§ Work instruction: Below are entries; output exactly the lines from the one with "Crystal & Symmetry" to the one with "gas-phase dissociation CF2=C=CF2", both included, and nothing else.

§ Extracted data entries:
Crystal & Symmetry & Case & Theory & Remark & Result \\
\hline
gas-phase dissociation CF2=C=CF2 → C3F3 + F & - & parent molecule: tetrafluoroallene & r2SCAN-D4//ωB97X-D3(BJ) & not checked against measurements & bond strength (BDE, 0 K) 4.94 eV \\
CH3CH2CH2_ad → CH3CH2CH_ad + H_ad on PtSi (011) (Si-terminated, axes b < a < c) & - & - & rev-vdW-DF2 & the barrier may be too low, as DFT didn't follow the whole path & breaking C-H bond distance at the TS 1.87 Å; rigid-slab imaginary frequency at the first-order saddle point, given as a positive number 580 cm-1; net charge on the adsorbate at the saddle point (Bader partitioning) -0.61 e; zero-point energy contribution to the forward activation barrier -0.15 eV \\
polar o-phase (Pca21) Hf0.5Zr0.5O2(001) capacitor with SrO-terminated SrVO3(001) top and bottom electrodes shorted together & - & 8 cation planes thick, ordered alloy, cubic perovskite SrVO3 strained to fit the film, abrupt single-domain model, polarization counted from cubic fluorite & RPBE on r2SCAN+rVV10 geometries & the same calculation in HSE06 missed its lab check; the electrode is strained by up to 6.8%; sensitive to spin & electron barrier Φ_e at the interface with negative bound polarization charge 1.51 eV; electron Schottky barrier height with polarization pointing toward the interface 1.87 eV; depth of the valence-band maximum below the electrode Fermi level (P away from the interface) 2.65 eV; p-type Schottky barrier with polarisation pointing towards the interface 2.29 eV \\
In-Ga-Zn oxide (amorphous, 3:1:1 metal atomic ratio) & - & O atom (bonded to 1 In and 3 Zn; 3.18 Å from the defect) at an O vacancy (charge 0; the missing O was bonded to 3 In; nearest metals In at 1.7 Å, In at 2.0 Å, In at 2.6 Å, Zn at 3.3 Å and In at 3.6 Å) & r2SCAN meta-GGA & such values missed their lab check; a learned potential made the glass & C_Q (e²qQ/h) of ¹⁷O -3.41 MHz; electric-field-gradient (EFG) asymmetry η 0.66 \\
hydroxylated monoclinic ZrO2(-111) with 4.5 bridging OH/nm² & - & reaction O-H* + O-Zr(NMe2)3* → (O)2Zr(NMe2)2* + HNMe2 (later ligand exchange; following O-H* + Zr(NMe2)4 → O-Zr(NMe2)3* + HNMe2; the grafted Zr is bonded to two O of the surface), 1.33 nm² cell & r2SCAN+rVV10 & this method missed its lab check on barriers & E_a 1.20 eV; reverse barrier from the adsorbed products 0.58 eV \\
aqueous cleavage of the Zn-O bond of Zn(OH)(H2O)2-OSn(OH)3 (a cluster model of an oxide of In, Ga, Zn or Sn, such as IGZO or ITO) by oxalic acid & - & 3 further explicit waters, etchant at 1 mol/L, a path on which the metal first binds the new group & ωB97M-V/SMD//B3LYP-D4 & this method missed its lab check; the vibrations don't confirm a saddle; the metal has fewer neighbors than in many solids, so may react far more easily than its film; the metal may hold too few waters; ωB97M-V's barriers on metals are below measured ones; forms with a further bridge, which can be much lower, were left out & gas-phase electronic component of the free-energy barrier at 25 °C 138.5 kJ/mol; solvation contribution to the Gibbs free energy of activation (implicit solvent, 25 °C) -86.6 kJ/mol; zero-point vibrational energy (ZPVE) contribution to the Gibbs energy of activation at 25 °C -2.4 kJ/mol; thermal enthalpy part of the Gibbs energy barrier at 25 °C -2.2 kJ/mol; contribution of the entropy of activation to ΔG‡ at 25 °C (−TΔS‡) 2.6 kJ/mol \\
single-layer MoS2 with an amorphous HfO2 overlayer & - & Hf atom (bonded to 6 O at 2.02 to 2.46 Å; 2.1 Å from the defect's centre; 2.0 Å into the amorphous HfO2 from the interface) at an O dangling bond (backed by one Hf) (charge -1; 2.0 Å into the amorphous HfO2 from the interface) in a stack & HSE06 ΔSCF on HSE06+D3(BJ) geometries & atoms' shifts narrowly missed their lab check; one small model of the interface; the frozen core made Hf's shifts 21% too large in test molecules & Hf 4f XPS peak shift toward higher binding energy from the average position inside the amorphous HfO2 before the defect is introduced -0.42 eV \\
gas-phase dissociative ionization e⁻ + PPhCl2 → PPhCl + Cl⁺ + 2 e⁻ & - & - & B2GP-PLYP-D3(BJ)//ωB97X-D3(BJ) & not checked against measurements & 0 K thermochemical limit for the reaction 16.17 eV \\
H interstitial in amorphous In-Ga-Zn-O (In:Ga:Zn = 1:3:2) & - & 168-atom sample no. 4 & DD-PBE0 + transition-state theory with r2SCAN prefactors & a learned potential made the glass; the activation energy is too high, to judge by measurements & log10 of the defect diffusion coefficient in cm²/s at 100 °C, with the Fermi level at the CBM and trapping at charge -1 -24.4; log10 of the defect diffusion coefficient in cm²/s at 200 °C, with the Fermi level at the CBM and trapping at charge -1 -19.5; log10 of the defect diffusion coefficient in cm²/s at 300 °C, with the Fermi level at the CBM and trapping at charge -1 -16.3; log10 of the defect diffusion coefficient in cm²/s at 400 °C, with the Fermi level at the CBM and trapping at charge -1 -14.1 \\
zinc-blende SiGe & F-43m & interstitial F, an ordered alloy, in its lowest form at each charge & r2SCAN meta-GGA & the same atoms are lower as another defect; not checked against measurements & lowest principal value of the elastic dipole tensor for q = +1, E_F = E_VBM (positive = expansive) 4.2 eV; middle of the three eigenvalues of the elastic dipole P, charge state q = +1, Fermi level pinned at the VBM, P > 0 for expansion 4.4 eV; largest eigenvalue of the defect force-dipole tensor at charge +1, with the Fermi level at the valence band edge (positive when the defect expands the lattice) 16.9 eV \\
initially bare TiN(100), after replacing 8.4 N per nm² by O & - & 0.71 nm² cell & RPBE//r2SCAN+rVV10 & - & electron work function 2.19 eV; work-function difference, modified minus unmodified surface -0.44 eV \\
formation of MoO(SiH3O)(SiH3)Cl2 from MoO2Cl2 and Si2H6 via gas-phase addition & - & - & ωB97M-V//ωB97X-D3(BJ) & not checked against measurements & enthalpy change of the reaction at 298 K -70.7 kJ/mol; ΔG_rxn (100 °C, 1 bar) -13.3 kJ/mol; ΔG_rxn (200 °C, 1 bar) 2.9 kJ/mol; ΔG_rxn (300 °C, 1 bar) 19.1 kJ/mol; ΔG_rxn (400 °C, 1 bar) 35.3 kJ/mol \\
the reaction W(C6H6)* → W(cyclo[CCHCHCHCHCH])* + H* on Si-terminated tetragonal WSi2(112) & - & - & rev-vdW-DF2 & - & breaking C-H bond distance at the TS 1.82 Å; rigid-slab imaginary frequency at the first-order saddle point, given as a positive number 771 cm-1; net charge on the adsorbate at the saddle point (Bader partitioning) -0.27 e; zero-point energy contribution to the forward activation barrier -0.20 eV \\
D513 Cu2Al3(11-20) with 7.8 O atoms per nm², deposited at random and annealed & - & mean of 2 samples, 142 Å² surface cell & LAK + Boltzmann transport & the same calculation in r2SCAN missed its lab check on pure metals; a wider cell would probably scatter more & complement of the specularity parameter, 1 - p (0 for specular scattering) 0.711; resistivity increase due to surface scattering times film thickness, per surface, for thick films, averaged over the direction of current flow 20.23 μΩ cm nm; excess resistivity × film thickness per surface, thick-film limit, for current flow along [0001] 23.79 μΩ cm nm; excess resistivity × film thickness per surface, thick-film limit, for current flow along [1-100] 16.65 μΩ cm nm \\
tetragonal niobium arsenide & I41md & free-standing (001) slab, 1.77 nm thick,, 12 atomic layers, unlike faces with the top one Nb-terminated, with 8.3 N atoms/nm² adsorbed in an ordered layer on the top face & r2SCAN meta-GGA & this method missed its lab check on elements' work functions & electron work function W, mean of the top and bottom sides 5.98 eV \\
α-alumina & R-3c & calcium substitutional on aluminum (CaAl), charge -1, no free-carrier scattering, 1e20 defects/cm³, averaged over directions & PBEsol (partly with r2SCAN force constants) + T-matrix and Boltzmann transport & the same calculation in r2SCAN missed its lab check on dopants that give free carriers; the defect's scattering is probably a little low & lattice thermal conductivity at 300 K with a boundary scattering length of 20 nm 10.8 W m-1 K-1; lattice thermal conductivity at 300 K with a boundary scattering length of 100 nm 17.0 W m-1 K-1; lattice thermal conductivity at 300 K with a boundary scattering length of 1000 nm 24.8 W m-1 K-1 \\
---
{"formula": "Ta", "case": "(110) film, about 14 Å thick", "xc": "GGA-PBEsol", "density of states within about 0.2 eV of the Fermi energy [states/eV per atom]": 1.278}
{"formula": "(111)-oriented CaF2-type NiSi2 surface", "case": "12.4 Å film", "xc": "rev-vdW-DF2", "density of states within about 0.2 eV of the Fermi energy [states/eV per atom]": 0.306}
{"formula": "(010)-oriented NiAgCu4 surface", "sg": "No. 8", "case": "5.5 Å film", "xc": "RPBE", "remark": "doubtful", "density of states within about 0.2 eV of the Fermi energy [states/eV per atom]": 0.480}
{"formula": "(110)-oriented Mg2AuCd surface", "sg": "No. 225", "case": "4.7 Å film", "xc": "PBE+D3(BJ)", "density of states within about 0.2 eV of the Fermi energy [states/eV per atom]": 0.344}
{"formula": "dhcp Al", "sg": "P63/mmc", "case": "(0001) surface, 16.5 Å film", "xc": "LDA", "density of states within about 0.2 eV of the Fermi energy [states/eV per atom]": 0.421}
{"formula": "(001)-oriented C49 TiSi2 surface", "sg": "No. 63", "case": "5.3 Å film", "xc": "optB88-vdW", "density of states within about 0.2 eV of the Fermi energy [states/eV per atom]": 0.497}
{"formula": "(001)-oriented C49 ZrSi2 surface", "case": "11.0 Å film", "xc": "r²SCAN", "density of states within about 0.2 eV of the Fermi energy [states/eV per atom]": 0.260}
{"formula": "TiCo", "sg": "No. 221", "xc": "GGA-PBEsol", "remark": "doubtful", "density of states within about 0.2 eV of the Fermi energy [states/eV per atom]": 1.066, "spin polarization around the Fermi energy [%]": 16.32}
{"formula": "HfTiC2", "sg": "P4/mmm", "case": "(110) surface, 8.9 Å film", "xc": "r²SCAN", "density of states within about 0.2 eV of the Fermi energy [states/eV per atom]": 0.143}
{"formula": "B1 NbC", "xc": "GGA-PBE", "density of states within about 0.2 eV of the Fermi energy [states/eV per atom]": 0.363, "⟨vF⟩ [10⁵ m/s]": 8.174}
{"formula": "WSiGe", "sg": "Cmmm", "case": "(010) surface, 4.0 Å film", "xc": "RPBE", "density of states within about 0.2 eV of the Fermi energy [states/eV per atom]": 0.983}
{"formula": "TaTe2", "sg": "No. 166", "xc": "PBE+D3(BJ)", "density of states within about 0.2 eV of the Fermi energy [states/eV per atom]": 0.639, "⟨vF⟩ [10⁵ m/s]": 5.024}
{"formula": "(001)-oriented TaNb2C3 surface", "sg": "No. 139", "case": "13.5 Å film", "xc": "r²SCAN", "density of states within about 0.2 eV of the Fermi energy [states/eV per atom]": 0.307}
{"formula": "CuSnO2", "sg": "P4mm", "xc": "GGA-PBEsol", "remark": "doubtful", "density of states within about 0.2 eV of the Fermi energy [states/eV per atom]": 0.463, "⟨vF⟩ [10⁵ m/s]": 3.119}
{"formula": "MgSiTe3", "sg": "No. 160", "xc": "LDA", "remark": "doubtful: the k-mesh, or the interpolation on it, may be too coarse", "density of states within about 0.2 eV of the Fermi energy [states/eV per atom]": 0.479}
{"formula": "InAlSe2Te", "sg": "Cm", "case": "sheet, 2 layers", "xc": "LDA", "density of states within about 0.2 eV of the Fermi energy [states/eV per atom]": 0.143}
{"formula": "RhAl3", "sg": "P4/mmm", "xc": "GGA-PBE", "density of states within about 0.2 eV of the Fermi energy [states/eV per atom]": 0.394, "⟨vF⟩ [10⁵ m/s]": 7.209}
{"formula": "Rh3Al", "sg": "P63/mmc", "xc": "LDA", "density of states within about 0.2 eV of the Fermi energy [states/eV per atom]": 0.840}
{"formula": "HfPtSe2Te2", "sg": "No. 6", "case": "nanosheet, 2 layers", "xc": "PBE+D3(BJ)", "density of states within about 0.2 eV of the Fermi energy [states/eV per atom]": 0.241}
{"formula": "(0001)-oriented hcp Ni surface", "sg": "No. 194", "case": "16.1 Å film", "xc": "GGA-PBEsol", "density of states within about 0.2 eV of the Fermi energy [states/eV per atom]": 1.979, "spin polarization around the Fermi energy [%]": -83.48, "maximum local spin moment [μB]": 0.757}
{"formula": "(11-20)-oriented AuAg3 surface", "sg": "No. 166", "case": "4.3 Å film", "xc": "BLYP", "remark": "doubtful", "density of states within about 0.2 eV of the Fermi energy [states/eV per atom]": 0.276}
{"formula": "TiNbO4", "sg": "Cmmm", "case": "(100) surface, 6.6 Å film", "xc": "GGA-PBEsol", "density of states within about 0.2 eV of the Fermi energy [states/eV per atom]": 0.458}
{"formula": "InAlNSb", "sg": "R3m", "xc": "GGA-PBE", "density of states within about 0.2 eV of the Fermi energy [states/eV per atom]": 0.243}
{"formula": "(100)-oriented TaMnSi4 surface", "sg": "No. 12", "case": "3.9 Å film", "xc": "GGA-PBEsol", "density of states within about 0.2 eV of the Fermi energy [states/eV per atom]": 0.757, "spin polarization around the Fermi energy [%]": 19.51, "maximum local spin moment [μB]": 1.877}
...
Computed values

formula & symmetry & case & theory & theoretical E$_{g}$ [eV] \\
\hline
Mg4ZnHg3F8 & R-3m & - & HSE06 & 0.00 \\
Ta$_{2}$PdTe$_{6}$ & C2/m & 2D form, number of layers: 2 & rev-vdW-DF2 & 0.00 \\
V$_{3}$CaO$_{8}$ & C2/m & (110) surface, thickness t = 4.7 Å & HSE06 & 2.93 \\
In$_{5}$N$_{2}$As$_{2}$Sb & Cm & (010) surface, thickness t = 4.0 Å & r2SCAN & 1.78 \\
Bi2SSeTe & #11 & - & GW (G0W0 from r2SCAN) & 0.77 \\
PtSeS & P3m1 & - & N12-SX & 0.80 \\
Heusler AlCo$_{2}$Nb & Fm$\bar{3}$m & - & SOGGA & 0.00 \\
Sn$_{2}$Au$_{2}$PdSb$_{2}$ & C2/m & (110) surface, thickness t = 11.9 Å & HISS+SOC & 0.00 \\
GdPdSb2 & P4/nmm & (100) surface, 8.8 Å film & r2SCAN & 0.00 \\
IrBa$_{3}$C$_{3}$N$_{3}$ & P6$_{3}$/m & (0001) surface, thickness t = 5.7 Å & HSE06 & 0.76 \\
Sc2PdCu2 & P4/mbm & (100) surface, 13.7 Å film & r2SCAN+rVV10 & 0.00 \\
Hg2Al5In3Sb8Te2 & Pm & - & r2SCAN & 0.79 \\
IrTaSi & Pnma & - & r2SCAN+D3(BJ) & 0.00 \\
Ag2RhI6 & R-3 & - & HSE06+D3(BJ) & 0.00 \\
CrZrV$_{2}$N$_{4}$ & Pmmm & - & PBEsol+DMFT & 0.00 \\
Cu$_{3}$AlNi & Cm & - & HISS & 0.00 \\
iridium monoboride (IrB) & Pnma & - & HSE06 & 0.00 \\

§ Completed task:
Crystal & Symmetry & Case & Theory & Remark & Result \\
\hline
gas-phase dissociation CF2=C=CF2 → C3F3 + F & - & parent molecule: tetrafluoroallene & r2SCAN-D4//ωB97X-D3(BJ) & not checked against measurements & bond strength (BDE, 0 K) 4.94 eV \\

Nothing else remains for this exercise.